▸ Requirement: Your answer must consist of exactly the lines below, starting with the line with "atomic chlorine on" and going on through the line with "Pd/Ni(111) (single adatom)", and nothing else.

(Dataset entries)
■ ■ ■
gas-phase insertion reaction of SiCl₂ with GeH₄ giving GeH₃SiHCl₂ by PBE0-D3(BJ)//ωB97X-D3(BJ) (remark: the same calculation in ωB97M-V missed its lab check on activation energies) => 298 K activation enthalpy for the singlet channel measured from the separated-reactant asymptote 61.8 kJ mol⁻¹
a shorted capacitor of tetragonal (P4mm) KNbO3 (001) between Ir(001) electrodes, 17 cation planes thick, ending in NbO2, fcc Ir strained to fit the film, abrupt single-domain model, at the interface that the polarization points away from by r²SCAN+rVV10 (remark: not checked against measurements) => number of contacts from film O to electrode Ir, normalized by interface area 12.7 per nm², min. contact length (film O to electrode Ir) 2.08 angstrom, average O(film)–Ir(electrode) bond length 2.08 angstrom, number of contacts from film Nb to electrode Ir, normalized by interface area 25.4 per nm², min. contact length (film Nb to electrode Ir) 2.87 angstrom, average Nb(film)–Ir(electrode) bond length 2.87 angstrom
amorphous SiO₂ with an areal OH density of 4.1 groups/nm², reaction O-SiH2(NHtBu)* + H2O → O-SiH2(OH)* + tBuNH2 (co-reactant's ligand exchange; following O-H* + SiH2(NHtBu)2 → O-SiH2(NHtBu)* + tBuNH2; the grafted Si is bonded to one O of the surface), lateral cell area of 1.45 nm² by ωB97M-V//r²SCAN+rVV10 (remark: not checked against measurements; one patch of a glass that a learned potential made; the by-product is still bonded) => product-complex energy relative to the separated reactants (products adsorbed, not yet desorbed) -0.40 eV, energy cost of desorbing the gaseous product from the surface 0.21 eV
free-standing (0001) film of 4 cation layers cut from hexagonal (P-3m1) La2O3, 3 H₂O adsorbed per side per 53 Å², (2×2) surface unit cell, indices of the 3.9 × 3.9 × 6.1 Å bulk cell by one-shot HSE06 on r²SCAN+rVV10 orbitals and geometries (remark: not checked against measurements; the film left that phase as it relaxed, and what it became depends on the search; the phase may yet survive in DFT; sensitive to the arrangement of H; the k-mesh can miss a band edge) => ionization energy averaged over both surfaces 5.19 eV, χ (mean of both faces) 0.83 eV, computed VBM–CBM gap (counting any surface states) 4.35 eV
gas-phase dissociative electron attachment e⁻ + Hf(CH2SiMe3)Cl3 → Hf(CH2SiMe3)Cl2⁻ + Cl by B2GP-PLYP-D3(BJ)//ωB97X-D3(BJ) (remark: not checked against measurements) => thermochemical threshold at 0 K 4.33 eV
HfGa2-type Al₂Ti, r2SCAN-relaxed structure by PBEsol + Boltzmann transport with a constant relaxation time (remark: the same calculation in r2SCAN missed its lab check on Hall coefficients for a constant mean free path; so anisotropic that a polycrystal's value can lie far from the mean) => low-field ordinary Hall constant at 295 K for a field applied along the a direction (positive if hole-like) -0.648 ×10⁻¹⁰ m³/C, ordinary Hall coefficient R_0 in the low-field limit (T = 295 K, H ∥ c, negative for electrons) -6.10 ×10⁻¹⁰ m³/C, direction-averaged initial slope dρ_H/dB of the ordinary Hall resistivity at 295 K (negative if electron-like) -2.46 ×10⁻¹⁰ m³/C
In- and Nb-codoped o-ZrO₂ (Pca2₁), In at 6.25% and Nb at 6.25% of the cation sublattice, unstressed, one Zr₂₈In₂Nb₂O₆₄ SQS, +P to −P along the lowest unconstrained path located, 32 f.u. switched by r²SCAN+rVV10 => volume per cation site (TS) 33.98 Å3, computed VBM–CBM gap (at the transition state) 3.71 eV
a-InGaZnO (In:Ga:Zn = 1:1:2), H atom (neighbours Zn at 1.80 Å (which has 3 O), In at 1.80 Å (3 O); nearest O at 2.85 and 2.96 Å) at an O vacancy holding two H (charge +2; as one H on metal and a hydroxyl; the missing O was bonded to 1 In, 1 Ga and 2 Zn; nearest metals In at 2.0 Å, Zn at 2.2 Å, Zn at 2.4 Å, Ga at 2.6 Å and Zn at 3.5 Å) by HSE06 on r²SCAN geometries (remark: such values missed their lab check, which had only other elements; a learned potential made the glass; includes a lasting rearrangement of the glass) => ²H NMR quadrupolar coupling parameter C_Q 0.054 MHz, η_Q 0.49
gaseous Ge(OtBu), name: (tert-butoxo)germanium by ωB97M-V//ωB97X-D3(BJ) (remark: not checked against measurements) => EA (adiabatic) 0.60 eV
low-density non-crystalline InGaZnO₄ (mass density 4.75 g/cm³), O atom (bonded to 2 In and 1 Ga; 3.57 Å from the defect) at interstitial H (charge -1; as H on metal; nearest metals In at 1.7 Å, Ga at 2.8 Å, Ga at 3.5 Å and Zn at 3.7 Å) by LAK on r²SCAN geometries (remark: such values missed their lab check; a learned potential made the glass; usually not the lowest form at this charge) => ¹⁷O quadrupole coupling C_Q (eQV_zz/h) 4.40 MHz
wurtzite AlN with Sc on 33.3% of the cation sites, with the dopants filling whole columns along c, stress-free, Al32Sc16N48 cell by HSE06 (remark: the same calculation in r2SCAN+rVV10 missed its lab check) => electromechanical coupling factor kt² 19.1 %
Au (space group Fm-3m), interstitial O (Oᵢ) by r2SCAN (remark: not checked against measurements) => defect formation energy relative to the lowest-energy O site 0.00 eV
monoclinic HfO₂, interstitial B (Bᵢ), spin magnetic moments of 1 and 0 μB in charge states +2 and +1, respectively, metastable in charge state +2 by r2SCAN (remark: one charge is never the lowest (negative U); the host also self-traps holes; such energies were too low in their lab check) => vertical PL energy, valence band hole captured by the defect at q = +1 0.96 eV, vertical excitation energy from the VBM to the defect level, initial charge state +2 3.66 eV
pristine m-ZrO₂(-111), ordered monolayer of the phosphonic acid C6H7O3P (R-PO(OH)2 → RPO3H* + H*, R = phenyl, H* on a surface anion) by r²SCAN+rVV10 on rev-vdW-DF2 geometries (remark: not checked against measurements; a small difference, which magnifies errors; at one density or more, protons moved, so the layer isn't quite the equation's product) => ΔE per added molecule (2.25 → 4.51 molecules/nm², ΔE < 0 favorable) -2.2 eV
isolated neutral Ne–Ti atom pair, lowest state found, classical two-body scattering using the repulsive portion of V(R), COM collision energy by scalar-relativistic r²SCAN (remark: not checked against measurements) => diffusion cross-section Q⁽¹⁾ at E = 100 eV 2.56 Å², diffusion cross-section Q⁽¹⁾ at E = 300 eV 1.37 Å², diffusion cross-section Q⁽¹⁾ at E = 1000 eV 0.655 Å², diffusion cross-section Q⁽¹⁾ at E = 3000 eV 0.277 Å²
wurtzite AlN co-doped with Mg (12.5% of cation sites) and Mo (4.17% of cation sites), zero pressure, one Al₄₀Mg₆Mo₂N₄₈ SQS by HSE06 => open-circuit LA velocity along c, v_L^D 9.85 km/s
atomic chlorine on hydrogen-terminated silicon (111) with one hydrogen per top-layer silicon atom, coverage of 0.87 nm⁻² by ωB97M-V//r²SCAN+rVV10 (remark: not checked against measurements; a bond of the surface opens) => adsorption energy, defined as E(adsorbate/surface) − E(surface) − E(free adsorbate) -1.38 eV, adsorption energy per half Cl₂ molecule consumed, free Cl₂ as reference -0.13 eV
Pd/Ni(111) (single adatom) by RPBE => shortest distance to an Ni atom at the most stable adsorption site 2.49 angstrom, perpendicular height over the clean surface's highest atom, in the most favorable site 2.00 angstrom, Bader charge q in the most favorable site -0.14 e, adatom spin moment magnitude (Hirshfeld) at the preferred adsorption site 0.21 μB, hcp-hollow energy minus fcc-hollow energy 0.025 eV
rhombohedral Sb2Te3 (space group R-3m), vanadium (V, which isn't a vacancy) on Sb's site, with the pure elements as reservoirs by r²SCAN+rVV10 with HSE06 band edges (remark: an unsure finite-size correction; not checked against measurements) => formation energy ΔE_f with the Fermi level at the center of the bandgap -1.02 eV, favoured charge state with the Fermi energy at the middle of the band gap -1 e
MgO, substitutional Cl on the O site (ClO), using elemental reference phases for the atomic chemical potentials by HSE06 (remark: not checked against measurements) => formation energy ΔE_f with the Fermi level at the center of the bandgap 4.50 eV, favoured charge state with the Fermi energy at the middle of the band gap 1 e, E_form at the VBM (q = +1) 1.23 eV
CH₃C(O)CHC(CH₂)O/IrAl(110) with mixed Al/Ir termination by rev-vdW-DF2 (remark: this method missed its lab check) => E_form (ref. CH₄(g), H₂O(g), H₂(g)) 4.11 eV
the aqueous conversion of [Hg(NH2OH)(H2O)5]²⁺ (distorted octahedral, singlet, ligand bound by 1 amine N, protonated at O on N) to [Hg(NH2OH)(H2O)4]²⁺ (trigonal bipyramidal, singlet, ligand bound by 1 amine N, protonated at O on N), balanced by liquid water; ligand, in any protonation state: hydroxylamine by PBE0-D3(BJ)/SMD//B3LYP-D4 with no outer waters (remark: not checked against measurements) => ΔG⦵ at 25 °C 6.4 kJ mol⁻¹
4H-SiC, C-on-Si antisite defect (CSi), polytype 4H, defect charge 0, Si position with 4-fold C coordination at 1.88-1.89 Å by r2SCAN (remark: such values missed their lab check; the frozen core may make Si's shifts 10 to 20% too large) => initial-state E_B(defective) − E_B(pristine) for Si 2p, averaged over 11 atoms 3.0 Å from the defect center 0.01 eV, initial-state Si 2p core-level binding energy shift relative to the pristine crystal for an atom 5.1 Å from the defect center -0.06 eV
bare, unpassivated (0001) surface of the α polymorph of Al₂O₃, surface Al atom (bonded to 3 O, and to N of the adsorbate; 0.4 Å above the adsorbate-free surface's top heavy atom) beside intact adsorbed trisilylamine, surface coverage 0.73 nm⁻² by PBEsol ΔSCF on r²SCAN+rVV10 geometries (remark: its lab check passed, but had no case like this; its calibration, in a metal, may not carry over; at best metastable, as a reacted form is lower) => Al 2p3/2 core-level binding energy (CLBE, from the surface's pre-adsorption vacuum level, aligned to one measured peak) 78.54 eV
■ ■ ■
▸ Output of the exercise:
atomic chlorine on hydrogen-terminated silicon (111) with one hydrogen per top-layer silicon atom, coverage of 0.87 nm⁻² by ωB97M-V//r²SCAN+rVV10 (remark: not checked against measurements; a bond of the surface opens) => adsorption energy, defined as E(adsorbate/surface) − E(surface) − E(free adsorbate) -1.38 eV, adsorption energy per half Cl₂ molecule consumed, free Cl₂ as reference -0.13 eV
Pd/Ni(111) (single adatom) by RPBE => shortest distance to an Ni atom at the most stable adsorption site 2.49 angstrom, perpendicular height over the clean surface's highest atom, in the most favorable site 2.00 angstrom, Bader charge q in the most favorable site -0.14 e, adatom spin moment magnitude (Hirshfeld) at the preferred adsorption site 0.21 μB, hcp-hollow energy minus fcc-hollow energy 0.025 eV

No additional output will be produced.